• **WHAT TO WORK ON**: With the records below as your source, retype each line exactly from the top down to the line that contains "With r2SCAN+D4, we", and include that line.

___ AVAILABLE DATA

DFT results

Calculations on tetragonal Hf₃Nb₂Sb₃ (P4/nmm, No. 129) with r2SCAN yield a formation energy of -0.48 eV/atom.
With r2SCAN+D4, we obtain for trigonal CuPtTe (P3̄m1, No. 164) a formation energy of -0.19 eV/atom.
Calculations on triclinic BaFe(SO₄)₂ (P1̄, No. 2) with r2SCAN+U yield a formation energy of -2.08 eV/atom.
Calculations on trigonal RbTb₂AsTe₂ (P3̄m1, No. 164) with r2SCAN+rVV10 yield a formation energy of -1.68 eV/atom.
Calculations on cubic ScCuSn (F4̄3m, No. 216) with r2SCAN yield a formation energy of -0.61 eV/atom.
Calculations on orthorhombic Ba₃TaF₁₁ (Fmmm, No. 69) with r2SCAN+rVV10 yield a formation energy of -4.02 eV/atom.
With r2SCAN+U, we obtain for Ca2Cu6Pt7AuO24 (P-1) a formation energy of -0.97 eV/atom.
With r2SCAN, we obtain for monoclinic LiMgCdGaO₄ (Pc, No. 7) a formation energy of -2.11 eV/atom.
Calculations on IrPd12Pt3Sb16 (P-3m1) with r2SCAN yield a formation energy of -0.41 eV/atom.
With r2SCAN, we obtain for orthorhombic Ni₈PdPt₃Ir₄O₃₂ (Pmm2, No. 25) a formation energy of -0.82 eV/atom.
Calculations on Ti2Nb2C3As (P63/mmc) with PBEsol yield a formation energy of -0.79 eV/atom.
Calculations on trigonal Li₃Ag₁₄IBr₁₈ (P31m, No. 157) with r2SCAN+D4 yield a formation energy of -0.55 eV/atom.
With r2SCAN+rVV10, we obtain for tetragonal ordered BeTe₀.₇₅Se₀.₂₅ (I4̄2m, No. 121) a formation energy of -0.56 eV/atom.
With HSE06+D3, we obtain for orthorhombic Cu₃BSe₃ (Pnma, No. 62) a formation energy of -0.11 eV/atom.
Calculations on tetragonal Y₃C₄ (P4/mnc, No. 128) with r2SCAN yield a formation energy of -0.47 eV/atom.
With r2SCAN+rVV10, we obtain for triclinic ordered PbMg₀.₅Zn₃.₅SnO₄ (P1, No. 1) a formation energy of -1.32 eV/atom.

DFT results

## Ru(0001) surface with a 1/4 ML p(2×2) oxygen adlayer in hcp hollow sites, Ru atom (in C10H9Ru; bonded to 10 C) of the adsorbed product of the step RuCp2 → C10H9Ru* + H* (RuCp2 dissociates at a C-H bond of a ring), coverage = 0.99/nm2
r2SCAN ΔSCF on r2SCAN+rVV10 geometries results
remark: not checked against measurements; the product may have lower forms; less sure for a transition metal in a compound
core-level Ru 3d5/2 binding-energy shift (relative to Ru bonded to 10 C in gaseous RuCp2, after adding the adsorbate-free surface's work function): -0.46 eV
initial-state part of the Ru 3d5/2 shift (relative to Ru bonded to 10 C in gaseous RuCp2, after adding the adsorbate-free surface's work function): 1.63 eV
final-state (screening) part of the Ru 3d5/2 shift (relative to Ru bonded to 10 C in gaseous RuCp2, after adding the adsorbate-free surface's work function): -2.09 eV

## Ru2Si (#62), suspended (001)-oriented film, 0.62 nm in thickness,, 10-atomic-layer slab, both surfaces Si-terminated, unrelaxed spacing of 0.24 Å to the subsurface Ru layer, T = 300 K, transport along [100]
PBEsol + non-self-consistent spin-orbit coupling on rescaled r2SCAN geometries results
remark: not checked against measurements
width-normalized ballistic conductance: 4.89 G₀/nm
Sharvin conductance per unit area: 0.618 ×10¹⁵ S/m²
ballistic conductance per area normalized to the bulk value: 1.26
ratio of electrical conductivity to that of the bulk for a common constant relaxation time: 1.44

## Ni(PF3)4 on Si-terminated NiSi2(111)
detailed balance with unit sticking on r2SCAN+rVV10//rev-vdW-DF2 results
remark: the same calculation in rev-vdW-DF2 missed its lab check on binding energies
log10 of the desorption rate constant in s⁻¹ at 200 °C: 12.2
log10 of the desorption rate constant in s⁻¹ at 300 °C: 13.0
log10 of the desorption rate constant in s⁻¹ at 400 °C: 13.6

## wurtzite Al0.75Sc0.25N with 2.08% Zn and 2.08% Hf on the cation sublattice, 0 GPa, Al34Sc12HfZnN48 quasirandom supercell, single configuration, one polar domain
DFT-PBEsol results
remark: not checked against measurements
e33 piezoelectric coefficient: 2.35 C/m2
e31 piezoelectric coefficient: -0.73 C/m2
e15 piezoelectric coefficient: -0.29 C/m2
e31,f piezoelectric coefficient of a substrate-clamped film: -2.09 C/m2

## surface reaction CHCHO* + O* ⟶ CHCO* + OH* on the Mo(111) slab
rev-vdW-DF2 results
remark: not checked against measurements
ΔE of reaction with adsorbates at infinite separation: 0.12 eV

## gas-phase reaction PI3 + H2O → PI2(OH) + HI
CCSD(T)//PBE0-D3(BJ) results
remark: not checked against measurements
298 K reaction enthalpy: 4.2 kJ mol⁻¹

## single pseudomorphic atomic layer of Cu on Ta(110)
r2SCAN+rVV10 results
remark: the added element's arrangement is assumed
surface d-band centre of Cu, referenced to the Fermi energy: -2.91 eV

## polar orthorhombic (Pca21) Hf0.5Zr0.5O2 with uncompensated vacancies on 3.12% of the O sites, (001) film at +2% biaxial strain, one quasi-random Hf16Zr16O62 cell
r2SCAN+rVV10 results
mean atomic charge of Hf from Bader analysis: 2.72 e
mean atomic charge of Zr from Bader analysis: 2.56 e
mean atomic charge of O from Bader analysis: -1.36 e

## wurtzite GaN, substitutional As impurity at the Ga site, total magnetic moment 0 μB for q = +2 and 1 μB for q = +1
DD-r2SCAN results
remark: one charge is never the lowest (negative U); such values missed their lab check
relaxation energy in charge state +2, from the equilibrium geometry of charge state +1: 1.66 eV
HR factor, q = +2, starting at the q = +1 geometry: 25
effective harmonic phonon energy of the q = +2 potential energy curve in the +2/+1 configuration coordinate diagram: 64 meV
effective harmonic phonon energy of the q = +1 potential energy curve in the +2/+1 configuration coordinate diagram: 41 meV
luminescence band width at 0 K for capture of a hole by the defect with charge +1: 0.65 eV

## quartz (SiO2) (#154), pair made of a substitutional Zr impurity at the Si site and F at an interstitial site, net charge -1 e
DFT-r2SCAN results
Bader partial charge q on one oxygen atom lying 3.1 Å from the defect center: -1.62 e
average Bader charge of 2 O atoms 3.2 Å from the defect center: -1.62 e
Bader partial charge q on one silicon atom lying 3.3 Å from the defect center: 3.24 e
Bader partial charge q on one oxygen atom lying 3.4 Å from the defect center: -1.61 e
Bader partial charge q on one oxygen atom lying 3.7 Å from the defect center: -1.61 e
average Bader charge of 2 Si atoms 4.2 Å from the defect center: 3.23 e

## molecule of C6H5NO2 in an aqueous environment, singlet, protonated at ring N; ligand, in any protonation state: picolinate
B3LYP-D4/C-PCM with no outer waters results
maximum harmonic frequency ω_max: 3461 cm-1

## clean C54-TiSi2(001) surface, butanal adsorbed, slab cell with a surface area of 1.57 nm²
transition-state theory on rev-vdW-DF2//r2SCAN+rVV10 results
remark: not checked against measurements; the adsorbed molecule has a nearly broken bond; the slab has a lower form
Arrhenius desorption activation energy of the intact molecule at 250 °C: 2.20 eV
log10 of the first-order rate constant for molecular desorption in s⁻¹ at 150 °C: -7.4
log10 of the first-order rate constant for molecular desorption in s⁻¹ at 250 °C: -2.3
log10 of the first-order rate constant for molecular desorption in s⁻¹ at 350 °C: 1.0
log10 of the first-order rate constant for molecular desorption in s⁻¹ at 450 °C: 3.5

## ligand-exchange equilibrium [TaO(OH)3(H2O)2] + C2H4O2 ⇌ [Ta(C2H3O2)(OH)4(H2O)] + H2O in water, ligand, in any protonation state: acetate
ωB97M-V/SMD//B3LYP-D4 with no outer waters results
remark: not checked against measurements, and ωB97M-V/SMD's mean absolute error on binding constants is 8.1 log units
logarithmic equilibrium constant log K at 25 °C: 4.5
standard-state reaction Gibbs free energy (25 °C): -25.5 kJ mol⁻¹

## reaction Pt(CH2CHCH2)2(g) + SiH3CH3(g) → PtSi(s) + CH3CHCH2(g) + C2H4(g) + C2H2(g) + 2 H2(g)
rev-vdW-DF2 results
remark: this method missed its lab check, putting depositions too far uphill
electronic reaction energy ΔEr: 0.35 eV
reaction Gibbs energy at 200 °C with all gaseous species at partial pressures of 1 bar: -1.90 eV
reaction Gibbs energy at 300 °C with all gaseous species at partial pressures of 1 bar: -2.31 eV
reaction Gibbs energy at 400 °C with all gaseous species at partial pressures of 1 bar: -2.73 eV

## H_i near the SiO2/4H-SiC interface on the polar c-plane faces, 7.0 Å into the 4H-SiC from interface 2, the C face, (000-1), of 4H-SiC against SiO2, bonded to 1 C + 1 Si at charge +1, bonded to 4 Si at charge -1
DFT-HSE06 results
remark: one site in one model; a metastable level; this method missed its lab check
defect level (0/-1) above EV of a-SiO2: 3.56 eV
Ec − E(0/-1), amorphous SiO2: 3.91 eV

## HfF4(100) with one added HfF4 unit, reaction Hf(CH3)* + 3 F* → HfF3(CH3)(g) at the added Hf atom (originally bonded to 6 F), A = 1.52 nm² per surface cell
r2SCAN+rVV10 results
remark: not checked against measurements
E_des of the etch product: 2.02 eV

## ZnInGaO4 (#160), substitutional Sb impurity at the Ga site, ordered host, defect charge +2, carrier scattering of phonons omitted, direction-averaged
HSE06 (partly with r2SCAN force constants) + T-matrix and Boltzmann transport results
remark: the same calculation in r2SCAN missed its lab check on dopants that give free carriers; the defect's scattering is probably a little low; the real, disordered material conducts heat much less well
defect concentration for a 10% reduction in lattice thermal conductivity at room temperature: 8.3e+19 cm⁻³

## gas-phase bond cleavage in SiHFBr2⁻ yielding SiFBr2 + H⁻
ωB97M-V//ωB97X-D3(BJ) results
remark: not checked against measurements
ΔE_diss(0 K): 3.81 eV

## Si–C bond cleavage by aqueous HF2⁻ in the low-k organosilicate cluster model Si(CH3)2(OH)-CH3, explicit solvation by 3 extra waters, 1 molar etchant, direct channel, not via an adduct
r2SCAN-D4/SMD//B3LYP-D4 results
remark: this method missed its lab check; B3LYP-D4 and ωB97M-V disagree, so the saddle may be misplaced
maximum Gibbs energy rise from the reactants or any minimum to a later transition state at 25 °C: 152.7 kJ mol⁻¹
log10 k (Eyring, per bond, k in s⁻¹, 25 °C, 1 M etchant): -14.0

## CH3CCC(CH3)O on Al/Rh-terminated RhAl(110)
rev-vdW-DF2 results
ΔZPVE on adsorption: 0.04 eV
adsorbate net charge from Bader charge analysis: -1.19 e
change in work function due to adsorption of one adsorbate per 1.01 nm²: -0.79 eV
highest harmonic vibrational frequency of the adsorbate: 3054 cm-1

## 4-layer-thick WS2 sheet with an AbA-BcB-CaC-AbA stacking arrangement, bottom-up stacking notation, uppercase anions
rev-vdW-DF2 with spin-orbit coupling results
remark: not checked against measurements
ΔV (electrostatic potential averaged over atomic sites, layer 2 − layer 1, counted from the bottom): -51.7 mV
ΔV (electrostatic potential averaged over atomic sites, layer 3 − layer 2, counted from the bottom): -60.8 mV
ΔV (electrostatic potential averaged over atomic sites, layer 4 − layer 3, counted from the bottom): -68.5 mV

## alpha-Al2O3 (#167), Fe at an interstitial site, charge 0, spin 1, about S6 symmetry, nucleus: Al with 6 O at 1.84 to 1.98 Å, 3.68 Å from the atom with the most spin, mean of 6 alike
DD-PBE0 on HSE06 geometries results
e²qQ/h of ²⁷Al: -3.41 MHz
spin density integrated over the atom's Voronoi cell: 0.001 electrons

## first intermediate in the aqueous cleavage of the Si-O bond of Si(OH)2F-OSiH3 (a cluster model of SiO2) by acid hydrolysis with H3O⁺, 2 further explicit waters, etchant at 1 mol/L, associative path; at this point: adduct
B3LYP-D4/C-PCM results
distance between the central Si and the leaving O: 1.850 Å

## amorphous In-Ga-Zn oxide (In:Ga:Zn = 3:1:1), O vacancy holding two H (charge +2)
DFT-r2SCAN results
remark: not checked against measurements; a learned potential made the glass; without the cell's charged background, about 0.2 eV higher per unit of positive charge; with the core hole its sign may differ
initial-state O 1s BE shift (avg. over non-OH O within 4 Å of the defect vs. same atoms without it, avg. of 4 sites): 0.11 eV
initial-state O 1s binding energy shift (averaged over non-hydroxyl O within 4 Å of the defect, relative to the same atoms in the defect-free structure, minimum of 4 sites): -0.04 eV
initial-state O 1s core-level shift (CLS) in binding energy, averaged over non-OH O within a 4 Å radius of the defect versus the same atoms in the pristine host, highest among 4 defect sites: 0.19 eV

______

• **EXERCISE OUTPUT**:
DFT results

Calculations on tetragonal Hf₃Nb₂Sb₃ (P4/nmm, No. 129) with r2SCAN yield a formation energy of -0.48 eV/atom.
With r2SCAN+D4, we obtain for trigonal CuPtTe (P3̄m1, No. 164) a formation energy of -0.19 eV/atom.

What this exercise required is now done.